# Problem description
Line by line, transcribe all of the entries exactly.

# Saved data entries
First-principles data

Crystal, Space group, Case, Method, Remark, Result
AlBNP, C2/m, at 5 GPa, LDA, -, hole mass (harmonic mean over directions) 0.553 m_e
titanium platinum indium antimonide Ti2Pt2InSb, I-42d, "(001)-plane biaxial strain: +2.4%, cell clamped out of plane", r2SCAN, -, "hole mass (harmonic mean over directions) 0.799 m_e; energy relative to the unstrained cell 21.27 meV/atom; mean in-plane stress, positive in tension 6.962 GPa"
potassium zinc sulfide K2ZnS2, Ibam, -, r2SCAN, -, hole mass (harmonic mean over directions) 1.440 m_e
Zn4Pb6Se2TeS7, Pm, -, PBEsol, -, hole mass (harmonic mean over directions) 0.558 m_e
aluminum niobium oxide Al3NbO7, Pnma, -, PBEsol, -, hole mass (harmonic mean over directions) 3.384 m_e
cadmium bismuth sulfide CdBi2S4, R-3m, +1.5% strain applied along the [1-100] axis, PBEsol+D3(BJ), -, "hole mass (harmonic mean over directions) 0.340 m_e; energy relative to the unstrained cell 1.253 meV/atom; uniaxial stress, positive in tension 1.185 GPa"
Ag2MgSiTe4, I-42m, -, r2SCAN, -, hole mass (harmonic mean over directions) 0.281 m_e
Li5PO, P4/mmm, -, vdW-DF3-opt2, -, hole mass (harmonic mean over directions) 0.392 m_e
C30H12O4, P-1, 8 GPa, rVV10, -, hole mass (harmonic mean over directions) 0.924 m_e
C4H3F2N, Pbca, -, LDA, doubtful, hole mass (harmonic mean over directions) 2.502 m_e
Pb4SSe3, C2/m, -, TASK, doubtful, hole mass (harmonic mean over directions) 0.167 m_e
C14H4Br10, P-1, 3 GPa, r2SCAN+D3(BJ), -, hole mass (harmonic mean over directions) 2.035 m_e
zinc tin telluride Zn2SnTe4, I-42m, -, r2SCAN, -, hole mass (harmonic mean over directions) 0.276 m_e
C6H8As2, P21/c, -, TASK, -, hole mass (harmonic mean over directions) 0.472 m_e
Ge2Sn3ZnO6, P4mm, at 0.5 GPa, rVV10, -, hole mass (harmonic mean over directions) 1.336 m_e
PtSnSe3, C2/m, +5.4% shear strain between [100] and [010], r2SCAN+rVV10, -, hole mass (harmonic mean over directions) 0.869 m_e; energy relative to the unstrained cell 1.477 meV/atom; shear stress 0.326 GPa
Cs2H2Te, C2/c, (010)-plane biaxial strain: +1%, MS-PBEl, doubtful, hole mass (harmonic mean over directions) 2.643 m_e
C4H10, P21/c, -2.4% biaxial strain in the (001) plane, HSE06+D3, doubtful: two programs disagree under rVV10, hole mass (harmonic mean over directions) 2.939 m_e
silver phosphide Ag3P11, Cm, "(001)-plane biaxial strain: -4.5%, cell clamped out of plane", SCAN, -, hole mass (harmonic mean over directions) 0.316 m_e
GaSiSbN4, R3, -, PBEsol, -, hole mass (harmonic mean over directions) 1.456 m_e
lead silver tin sulfide PbAg2SnS4, I222, -, MGGAC, -, hole mass (harmonic mean over directions) 0.488 m_e
Ga2Zn3CdAg2S8, P1, 4 GPa, PBEsol, -, hole mass (harmonic mean over directions) 0.448 m_e
SnPb4Se3Te2, R-3m, -, optB88-vdW, doubtful, hole mass (harmonic mean over directions) 0.106 m_e
cesium potassium yttrium bromide Cs2KYBr6, Fm-3m, "(001)-plane biaxial strain: +3.6%, cell clamped out of plane", HSE06, doubtful, hole mass (harmonic mean over directions) 2.132 m_e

# Expected answer
First-principles data

Crystal, Space group, Case, Method, Remark, Result
AlBNP, C2/m, at 5 GPa, LDA, -, hole mass (harmonic mean over directions) 0.553 m_e
titanium platinum indium antimonide Ti2Pt2InSb, I-42d, "(001)-plane biaxial strain: +2.4%, cell clamped out of plane", r2SCAN, -, "hole mass (harmonic mean over directions) 0.799 m_e; energy relative to the unstrained cell 21.27 meV/atom; mean in-plane stress, positive in tension 6.962 GPa"
potassium zinc sulfide K2ZnS2, Ibam, -, r2SCAN, -, hole mass (harmonic mean over directions) 1.440 m_e
Zn4Pb6Se2TeS7, Pm, -, PBEsol, -, hole mass (harmonic mean over directions) 0.558 m_e
aluminum niobium oxide Al3NbO7, Pnma, -, PBEsol, -, hole mass (harmonic mean over directions) 3.384 m_e
cadmium bismuth sulfide CdBi2S4, R-3m, +1.5% strain applied along the [1-100] axis, PBEsol+D3(BJ), -, "hole mass (harmonic mean over directions) 0.340 m_e; energy relative to the unstrained cell 1.253 meV/atom; uniaxial stress, positive in tension 1.185 GPa"
Ag2MgSiTe4, I-42m, -, r2SCAN, -, hole mass (harmonic mean over directions) 0.281 m_e
Li5PO, P4/mmm, -, vdW-DF3-opt2, -, hole mass (harmonic mean over directions) 0.392 m_e
C30H12O4, P-1, 8 GPa, rVV10, -, hole mass (harmonic mean over directions) 0.924 m_e
C4H3F2N, Pbca, -, LDA, doubtful, hole mass (harmonic mean over directions) 2.502 m_e
Pb4SSe3, C2/m, -, TASK, doubtful, hole mass (harmonic mean over directions) 0.167 m_e
C14H4Br10, P-1, 3 GPa, r2SCAN+D3(BJ), -, hole mass (harmonic mean over directions) 2.035 m_e
zinc tin telluride Zn2SnTe4, I-42m, -, r2SCAN, -, hole mass (harmonic mean over directions) 0.276 m_e
C6H8As2, P21/c, -, TASK, -, hole mass (harmonic mean over directions) 0.472 m_e
Ge2Sn3ZnO6, P4mm, at 0.5 GPa, rVV10, -, hole mass (harmonic mean over directions) 1.336 m_e
PtSnSe3, C2/m, +5.4% shear strain between [100] and [010], r2SCAN+rVV10, -, hole mass (harmonic mean over directions) 0.869 m_e; energy relative to the unstrained cell 1.477 meV/atom; shear stress 0.326 GPa
Cs2H2Te, C2/c, (010)-plane biaxial strain: +1%, MS-PBEl, doubtful, hole mass (harmonic mean over directions) 2.643 m_e
C4H10, P21/c, -2.4% biaxial strain in the (001) plane, HSE06+D3, doubtful: two programs disagree under rVV10, hole mass (harmonic mean over directions) 2.939 m_e
silver phosphide Ag3P11, Cm, "(001)-plane biaxial strain: -4.5%, cell clamped out of plane", SCAN, -, hole mass (harmonic mean over directions) 0.316 m_e
GaSiSbN4, R3, -, PBEsol, -, hole mass (harmonic mean over directions) 1.456 m_e
lead silver tin sulfide PbAg2SnS4, I222, -, MGGAC, -, hole mass (harmonic mean over directions) 0.488 m_e
Ga2Zn3CdAg2S8, P1, 4 GPa, PBEsol, -, hole mass (harmonic mean over directions) 0.448 m_e
SnPb4Se3Te2, R-3m, -, optB88-vdW, doubtful, hole mass (harmonic mean over directions) 0.106 m_e
cesium potassium yttrium bromide Cs2KYBr6, Fm-3m, "(001)-plane biaxial strain: +3.6%, cell clamped out of plane", HSE06, doubtful, hole mass (harmonic mean over directions) 2.132 m_e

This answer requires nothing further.